> **Aim of the exercise**
Looking at the listing beneath, work out how many lines hold "assumed" and report only that figure.

> **Stored data**
| 720 | 4.54, 9.22 | 4.52, 9.23 | 1.69, 10.81 | 34.9 34.9 40.8 | 16710 |
| 728 | -1.36, 6.37 | -1.37, 6.36 | -2.72, 5.37 | 40.1 40.1 46.4 | 18479 |
| 736 | -1.04, 3.21 | -1.04, 3.20 | -1.71, 2.30 | 33.9 33.8 43.5 | 13817 |
| 744 | -0.71, 2.11 | -0.71, 2.11 | -0.66, 1.20 | 29.9 29.9 33.1 | 10693 |
| 752 | -0.24, 1.11 | -0.23, 1.11 | 0.05, 0.72 | 22.8 22.8 16.2 | 7044 |
| 760 | 0.33, 0.64 | 0.33, 0.64 | 0.53, 0.48 | 8.6 8.6 4.1 | 3783 |
| 768 | 0.74, 0.42 | 0.74, 0.42 | 0.88, 0.34 | 1.8 1.8 0.9 | 2083 |
| 776 | 1.04, 0.30 | 1.04, 0.30 | 1.13, 0.25 | 0.5 0.5 0.4 | 1321 |
| 784 | 1.27, 0.22 | 1.27, 0.22 | 1.33, 0.19 | 0.6 0.6 0.7 | 924 |
| 792 | 1.44, 0.17 | 1.44, 0.17 | 1.49, 0.16 | 1.0 1.0 1.1 | 688 |
| 800 | 1.58, 0.14 | 1.58, 0.14 | 1.62, 0.13 | 1.4 1.4 1.5 | 536 |
| 808 | 1.70, 0.11 | 1.70, 0.11 | 1.72, 0.11 | 1.8 1.8 1.9 | 431 |
| 816 | 1.79, 0.10 | 1.79, 0.10 | 1.81, 0.09 | 2.1 2.1 2.2 | 355 |
| 824 | 1.87, 0.08 | 1.87, 0.08 | 1.89, 0.08 | 2.4 2.4 2.5 | 299 |
| 832 | 1.94, 0.07 | 1.94, 0.07 | 1.96, 0.07 | 2.7 2.7 2.8 | 255 |
| 840 | 2.00, 0.06 | 2.00, 0.06 | 2.02, 0.06 | 3.0 3.0 3.0 | 221 |
| 848 | 2.06, 0.05 | 2.06, 0.05 | 2.07, 0.05 | 3.2 3.2 3.2 | 194 |
| 856 | 2.10, 0.05 | 2.10, 0.05 | 2.11, 0.05 | 3.4 3.4 3.4 | 171 |
| 864 | 2.15, 0.04 | 2.15, 0.04 | 2.16, 0.04 | 3.6 3.6 3.6 | 153 |
| 872 | 2.18, 0.04 | 2.18, 0.04 | 2.19, 0.04 | 3.7 3.7 3.8 | 138 |
| 880 | 2.22, 0.03 | 2.22, 0.03 | 2.23, 0.03 | 3.9 3.9 3.9 | 124 |

The imaginary permittivity (top) and the reflectivity at normal incidence (bottom) of polymorph F1 of Cs5NaSb2O8, for light polarised along each Cartesian axis. Each line has an assumed width of 3 cm⁻¹ plus 2% of its frequency.

Without damping, the widest bands of negative permittivity are 281–324 cm⁻¹ along x and y; 282–325 cm⁻¹ along z.

## Error bars

The whole strength is 5418 ± 352 km/mol per formula unit. Worked out again, it changes by 351.1 with the Born charges raised by the program's estimate of their error.

The error bars are numerical, and rounded up. They leave out the functional's own error, which is usually the larger, and all effects of temperature.

## Limits

Widths are assumed. Overtones, combinations, free carriers and the shifts that a powder's grains cause are left out.
# A search for the full decomposition for S60: SrCoCu3O4

Its self-consistent runs, the preliminary ones and those for corrections included. Energies and band edges depend on the cutoff and k-points, and different programs and functionals share no zero
| Program | Functional | Cutoff (eV) | Cell | Å³/atom | k-points | Energy (eV) | Pressure (GPa) | Largest force (eV/Å) |
| --- | --- | --- | --- | --- | --- | --- | --- | --- |
| VASP | r2scan+rvv10 (spin) | 500 | Co1Cu1O2 | 9.812 | 28 | −39.24350 |  | 2.4470 |
| VASP | r2scan+rvv10 (spin) | 600 | Co1Cu1O2 | 10.813 | 35 | −39.69738 | 0.169 | 0.0181 |
| VASP | r2scan+rvv10 | 500 | Co1Cu1O2 | 10.813 | 49 | −40.15103 |  | 1.9113 |
| VASP | r2scan+rvv10 (spin) | 500 | Co1Cu1O2 | 10.813 | 49 | −39.66591 |  | 0.0392 |
| VASP | r2scan+rvv10 (spin) | 500 | Co1Cu1O2 | 10.813 | 49 | −39.66591 |  | 0.0374 |
| VASP | r2scan+rvv10 (spin) | 500 | Co2Cu2O4 | 10.813 | 64 | −79.56245 |  | 0.3225 |
| VASP | r2scan+rvv10 (spin) | 500 | Co1Cu1O2 | 10.813 | 48 | −39.66749 |  | 0.0426 |
| VASP | r2scan+rvv10 (spin) | 500 | Co2Cu2O4 | 10.813 | 64 | −79.56251 |  | 0.3192 |
| VASP | r2scan+rvv10 (spin) | 500 | Co2Cu2O4 | 10.813 | 24 | −79.36574 |  | 0.0813 |
| VASP | r2scan+rvv10 (spin) | 500 | Co4Cu4O8 | 10.813 | 38 | −158.84919 |  | 0.2413 |
| VASP | r2scan+rvv10 (spin) | 500 | Co2Cu2O4 | 10.813 | 57 | −79.52525 |  | 0.4729 |
| VASP | r2scan+rvv10 (spin) | 500 | Co4Cu4O8 | 10.813 | 66 | −158.89254 |  | 0.1581 |
| VASP | r2scan+rvv10 (spin) | 500 | Co1Cu1O2 | 10.813 | 60 | −39.66673 |  | 0.0396 |
| VASP | r2scan+rvv10 | 600 | Co1Cu1O2 | 9.697 | 35 | −40.59644 | −0.027 | 0.0093 |
| VASP | r2scan+rvv10 | 600 | Co1Cu1O2 | 9.697 | 66 | −40.59691 | −0.117 | 0.0083 |
| VASP | r2scan+rvv10 (spin) | 500 | Co1Cu1O2 | 9.697 | 49 | −39.18510 |  | 2.5704 |
| VASP | r2scan+rvv10 (spin) | 500 | Co1Cu1O2 | 9.697 | 49 | −40.55959 |  | 0.0131 |
| VASP | r2scan+rvv10 (spin) | 500 | Co2Cu2O4 | 9.697 | 67 | −81.11891 |  | 0.0141 |
| VASP | r2scan+rvv10 (spin) | 500 | Co2Cu2O4 | 9.697 | 67 | −81.11891 |  | 0.0145 |
| VASP | r2scan+rvv10 (spin) | 500 | Co2Cu2O4 | 9.697 | 57 | −81.12028 |  | 0.0141 |
| VASP | r2scan+rvv10 (spin) | 500 | Co1Cu1O2 | 9.697 | 48 | −40.56024 |  | 0.0134 |
| VASP | r2scan+rvv10 (spin) | 600 | Co1Cu1O2 | 9.691 | 35 | −40.59638 | 0.030 | 0.0009 |
| VASP | r2scan+rvv10 (spin) | 600 | Co1Cu1O2 | 9.692 | 35 | −40.59639 | 0.101 | 0.0005 |
| VASP | r2scan+rvv10 (spin) | 500 | Sr2Cu2O4 | 14.267 | 16 | −98.96668 |  | 0.0604 |
| VASP | r2scan+rvv10 (spin) | 600 | Sr2Cu2O4 | 14.047 | 22 | −99.01411 | 0.021 | 0.0129 |
| VASP | r2scan+rvv10 (spin) | 600 | Sr2Cu2O4 | 14.046 | 22 | −99.01410 | −0.006 | 0.0133 |
| VASP | r2scan+rvv10 (spin) | 500 | Sr2Cu2O4 | 14.047 | 40 | −98.99516 |  | 0.2481 |
| VASP | r2scan+rvv10 | 500 | Sr2Cu2O4 | 14.047 | 40 | −98.97624 |  | 0.2541 |
| VASP | r2scan+rvv10 (spin) | 500 | Sr2Cu2O4 | 14.047 | 40 | −98.97620 |  | 0.2501 |
| VASP | r2scan+rvv10 (spin) | 500 | Sr4Cu4O8 | 14.047 | 28 | −197.95447 |  | 0.0581 |
| VASP | r2scan+rvv10 | 500 | Sr2Cu2O4 | 14.047 | 43 | −98.98448 |  | 0.4307 |
| VASP | r2scan+rvv10 (spin) | 500 | Sr4Cu4O8 | 14.047 | 50 | −198.33200 |  | 0.1606 |
| VASP | r2scan+rvv10 | 500 | Sr2Cu2O4 | 14.047 | 45 | −98.98464 |  | 0.4299 |
| VASP | r2scan+rvv10 (spin) | 500 | Sr4Cu4O8 | 14.047 | 28 | −197.99005 |  | 0.2693 |
| VASP | r2scan+rvv10 (spin) | 600 | Sr4Cu4O8 | 14.060 | 10 | −198.30923 | 0.042 | 0.0190 |
| VASP | r2scan+rvv10 (spin) | 500 | Sr4Cu4 | 31.229 | 10 | −120.84067 |  | 0.0515 |
| VASP | r2scan+rvv10 | 600 | Sr4Cu4 | 30.838 | 10 | −120.82071 | 0.030 | 0.0039 |
| VASP | r2scan+rvv10 (spin) | 500 | Sr4Cu4 | 30.838 | 20 | −120.85574 |  | 0.1232 |
| VASP | r2scan+rvv10 | 500 | Sr4Cu4 | 30.838 | 20 | −120.85574 |  | 0.1241 |
| VASP | r2scan+rvv10 | 600 | Sr4Cu4 | 30.838 | 28 | −120.78042 | 0.078 | 0.0495 |
| VASP | r2scan+rvv10 (spin) | 500 | Sr1Cu5 | 15.609 | 12 | −72.37258 |  | 0.0000 |
| VASP | r2scan+rvv10 | 600 | Sr1Cu5 | 15.434 | 16 | −72.37584 | 0.126 | 0.0000 |
| VASP | r2scan+rvv10 (spin) | 500 | Sr1Cu5 | 15.434 | 35 | −72.48562 |  | 0.0000 |
| VASP | r2scan+rvv10 | 500 | Sr1Cu5 | 15.434 | 35 | −72.48563 |  | 0.0000 |
| VASP | r2scan+rvv10 | 600 | Sr1Cu5 | 15.434 | 60 | −72.49949 | −0.012 | 0.0000 |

> **Output below**
2